Work instruction: Reproduce word for word, from the entries below, the line with "## orthorhombic AlRu3NbTi(010)", the line with "avg. NN distance rNN: 2.558 angstrom", and every line between them, and nothing more.

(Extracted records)

------------------------

## tetragonal Sc4SbTe3 (I4/mmm)
r2SCAN-L results
density of states within about 0.4 eV of the Fermi energy: 0.679 states/eV per atom

## orthorhombic Cu5PtSc6(010) slab (Cmmm), 20.5 Å film
PBEsol results
specific surface energy: 1.46 J/m2

## orthorhombic ordered Si0.5Ge0.1Sn0.4 (Imm2), neutral tin monovacancy (VSn) (site 3 of 4), 30-atom cell
HSE06 results
calculated ε(lowest unoccupied) − ε(highest occupied): 0.000 eV

## monoclinic TlCs2As(010) slab (P2_1/m), 7.5 Å film
r2SCAN results
EA: 1.70 eV

## tetragonal Pd3RuSc4 (P4/mmm), iridium substituting for ruthenium (IrRu), 1 in 4
r2SCAN results
substitution energy: -0.92 eV

## monoclinic Al4Ga2N3P3 (Cm), silicon substituting for gallium (SiGa) (4-fold site), 1 in 4
r2SCAN results
substitution energy: 0.77 eV

## tetragonal HgPbCdMgSe4 (I-4)
vdW-DF3-opt1 results
remark: doubtful: it includes the strain energy of another functional's geometry
ΔE_mix vs. I-42m MgCd2HgSe4 and I-42m MgPb2HgSe4: 3.342 meV per atom

## rhombohedral AlPt2Y(11-20) slab (R-3m), 4.3 Å film
MS-PBEl results
work function: 4.19 eV

## MgNi5, (010) film, about 11 Å thick
HSE06 results
density of states within about 0.2 eV of the Fermi energy: 0.185 states/eV per atom
spin polarization ratio near the Fermi energy: 5.72 %
max. atomic spin moment ms: 1.004 μB

## La2W3O12 (C2/c), Cd substituting for La, 1 in 4
HSE06 results
substitution energy: 9.67 eV

## Pb6SnSe4Te3 (Cm), neutral Te-on-Se antisite (site 2 of 4), 42-atom cell, from the pure elements
LDA results
remark: doubtful: it includes the strain energy of another functional's geometry
E_form: 0.31 eV

## tetragonal ordered Sc0.5In0.5N (P4mm), neutral indium monovacancy (VIn) (site 2 of 3), 48-atom cell, from the pure elements
vdW-DF2 results
remark: doubtful: it includes the strain energy of another functional's geometry
E_form: 2.54 eV

## Cu6MoO8 (Pm-3), neutral He interstitial, 30-atom cell
r2SCAN+D3(BJ)-ATM results
density of states within about 0.4 eV of the Fermi energy: 0.386 states/eV per atom
spin polarization ratio near the Fermi energy: 8.67 %
net spin magnetic moment per cell: 10.51 μB
max. atomic spin moment ms: 1.393 μB

## Cs2K2Mg4SbAs3 (I4mm)
PBEsol results
formation energy: -0.64 eV atom⁻¹

## orthorhombic Bi2NbCaO8(010) slab (Cmmm), 7.1 Å film
r2SCAN results
density of states within about 0.2 eV of the Fermi energy: 0.182 states/eV per atom

## tetragonal ordered Sr0.8Ca0.2S(100) slab (I4/mmm), 6.3 Å film
BLYP results
calculated Eg (direct): 1.226 eV

## Mg8SiSn3 (Pm-3m), (111) surface, 11.5 Å film
HISS results
EA: 2.79 eV

## monoclinic ZnSrF5 (C2/c), lanthanum substituting for strontium (LaSr), 1 in 4
PBEsol results
remark: doubtful: the average over energy may be far from the value at the Fermi level itself, and can even change the other way
density of states within about 0.4 eV of the Fermi energy: 0.617 states/eV per atom

## tetragonal SnInAu (P4_2/mmc)
PBEsol results
bulk modulus K: 74 GPa

## trigonal NbZrHf6N8 (P3m1)
OFR2 results
remark: doubtful: it includes the strain energy of another functional's geometry
formation energy: -1.88 eV atom⁻¹

## orthorhombic AlRu3NbTi(010) slab (Amm2), 4.3 Å film
r2SCAN results
specific surface energy: 2.55 J/m2

## NaCl-type gallium monophosphide
r2SCAN results
cell parameter a: 5.116 angstrom
density: 4.994 g/cm3
avg. NN distance rNN: 2.558 angstrom
minimum nearest-neighbour distance: 2.558 angstrom
measured: GaP (cubic, F-43m): density 4.138 g/cm³ (300 K)

## trigonal ordered Mg0.5Cd0.25Hg0.25Se(11-20) slab (P3m1), 8.6 Å film
PBEsol results
ionization potential (IP): 5.81 eV

## orthorhombic ordered Cd0.75Hg0.25Se0.5S0.5 (Amm2)
PBEsol results
calculated band-gap energy: 0.21 eV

------------------------

Response to this exercise:
## orthorhombic AlRu3NbTi(010) slab (Amm2), 4.3 Å film
r2SCAN results
specific surface energy: 2.55 J/m2

## NaCl-type gallium monophosphide
r2SCAN results
cell parameter a: 5.116 angstrom
density: 4.994 g/cm3
avg. NN distance rNN: 2.558 angstrom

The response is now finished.